◆ Problem details ◆
Below is a listing. Set down exactly the lines from the one containing "We ran r²SCAN on a (110)" through the one containing "We ran HSEsol+SOC", both ends included, and leave out the rest.

◆ Extracted material ◆

First-principles data

We ran GGA-PBEsol on the (100) surface of RaPo3 (P4/mbm) (8.2 Å film) and found that its γ_surf is 0.26 J/m².
We ran HSE on a (001) slab of YZn3 (Pnma) (film thickness 9.9 Å) (remark: doubtful: it includes the strain energy of another functional's geometry) and found that its γ_surf is 1.24 J/m².
When the (0001) surface of hexagonal LaBr3 (P63/m) (6.7 Å film) is calculated with r2SCAN+D4, the γ_surf is 0.43 J/m².
We ran GGA-PBEsol on a (11-20) slab of MnPbTeO6 (P312) (film thickness 5.1 Å) (remark: not the ground state) and found that its γ_surf is 1.00 J/m².
We ran non-SCC DFTB (tight binding) on a (001) slab of silica (P21/c) (film thickness 4.1 Å) and found that its γ_surf is 0.68 J/m². As measured, SiO2 (amorphous) has a mean surface energy of 0.259 J/m² (296 K, heat of solution).
When a (11-20) slab of BaLaPd2Sb2 (P-3m1) (film thickness 6.8 Å) is calculated with GGA-PBEsol, the γ_surf is 1.00 J/m².
When a (10-10) slab of D019 Ti3Sn (film thickness 15.2 Å) is calculated with PET-OMat-S (machine-learned potential), the γ_surf is 1.36 J/m².
When the (11-20) surface of BaPt (P63/mmc) (7.5 Å film) is calculated with HSE (remark: doubtful: it includes the strain energy of another functional's geometry), the γ_surf is 0.68 J/m².
We ran r²SCAN on the (001) surface of LaPd2Au (Pmma) (13.7 Å film) and found that its γ_surf is 1.04 J/m².
We ran HSE on a (100) slab of La2Pd2Sn (P4/mbm) (film thickness 15.6 Å) (remark: doubtful: it includes the strain energy of another functional's geometry) and found that its γ_surf is 1.14 J/m².
We ran r2SCAN+rVV10+SOC on a (010) slab of MgCdZn3Te5 (Cm) (film thickness 8.8 Å) (remark: doubtful: it includes the strain energy of another functional's geometry) and found that its γ_surf is 0.40 J/m².
We ran r²SCAN on a (10-10) slab of Na6OTe2 (P-3m1) (film thickness 5.9 Å) and found that its γ_surf is 0.45 J/m².
When a (010) slab of In2Ga3N3As2 (Cm) (film thickness 7.2 Å) is calculated with vdW-DF2 (remark: doubtful: it includes the strain energy of another functional's geometry), the γ_surf is 0.47 J/m².
We ran r²SCAN on a (110) slab of Ti2FeIr (Fm-3m) (film thickness 4.3 Å) (remark: doubtful) and found that its γ_surf is 2.24 J/m².
We ran HSE on a (010) slab of Al2B2N3As (Cm) (film thickness 5.3 Å) (remark: doubtful: it includes the strain energy of another functional's geometry) and found that its γ_surf is 1.06 J/m².
When a (010) slab of zirconium germanate (P21/c) (film thickness 7.0 Å) is calculated with MACE-MPA-0 (machine-learned potential), the γ_surf is 0.90 J/m².
When a (100) slab of Hg2SnSiAs4 (I-4) (film thickness 15.0 Å) is calculated with HISS (remark: doubtful: it includes the strain energy of another functional's geometry), the γ_surf is 0.66 J/m².
When a (100) slab of InAl4P4As (Imm2) (film thickness 7.9 Å) is calculated with MS1 (remark: doubtful: it includes the strain energy of another functional's geometry), the γ_surf is 0.88 J/m².
We ran HSEsol+SOC on the (101) surface of Rb2TeCl2Br4 (I4/m) (12.2 Å film) (remark: doubtful: it includes the strain energy of another functional's geometry) and found that its γ_surf is 0.04 J/m².
We ran SevenNet-0 (machine-learned potential) on a (001) slab of Ni3GeSi2 (P21/m) (film thickness 7.9 Å) and found that its γ_surf is 1.20 J/m².
We ran vdW-DF-C09 on a (001) slab of NbV2Ga2 (C2/m) (film thickness 9.7 Å) (remark: doubtful: it includes the strain energy of another functional's geometry) and found that its γ_surf is 2.94 J/m².
We ran r²SCAN on the (010) surface of ScPdAu4 (C2/m) (8.6 Å film) and found that its γ_surf is 1.22 J/m².
We ran r2SCAN+SOC on a (11-20) slab of YScAl2N4 (R3m) (film thickness 4.7 Å) and found that its γ_surf is 2.37 J/m².
When the (010) surface of RbAgH2Br4 (I222) (12.1 Å film) is calculated with GGA-PBEsol, the γ_surf is 0.06 J/m².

◆ Answer to this problem ◆
We ran r²SCAN on a (110) slab of Ti2FeIr (Fm-3m) (film thickness 4.3 Å) (remark: doubtful) and found that its γ_surf is 2.24 J/m².
We ran HSE on a (010) slab of Al2B2N3As (Cm) (film thickness 5.3 Å) (remark: doubtful: it includes the strain energy of another functional's geometry) and found that its γ_surf is 1.06 J/m².
When a (010) slab of zirconium germanate (P21/c) (film thickness 7.0 Å) is calculated with MACE-MPA-0 (machine-learned potential), the γ_surf is 0.90 J/m².
When a (100) slab of Hg2SnSiAs4 (I-4) (film thickness 15.0 Å) is calculated with HISS (remark: doubtful: it includes the strain energy of another functional's geometry), the γ_surf is 0.66 J/m².
When a (100) slab of InAl4P4As (Imm2) (film thickness 7.9 Å) is calculated with MS1 (remark: doubtful: it includes the strain energy of another functional's geometry), the γ_surf is 0.88 J/m².
We ran HSEsol+SOC on the (101) surface of Rb2TeCl2Br4 (I4/m) (12.2 Å film) (remark: doubtful: it includes the strain energy of another functional's geometry) and found that its γ_surf is 0.04 J/m².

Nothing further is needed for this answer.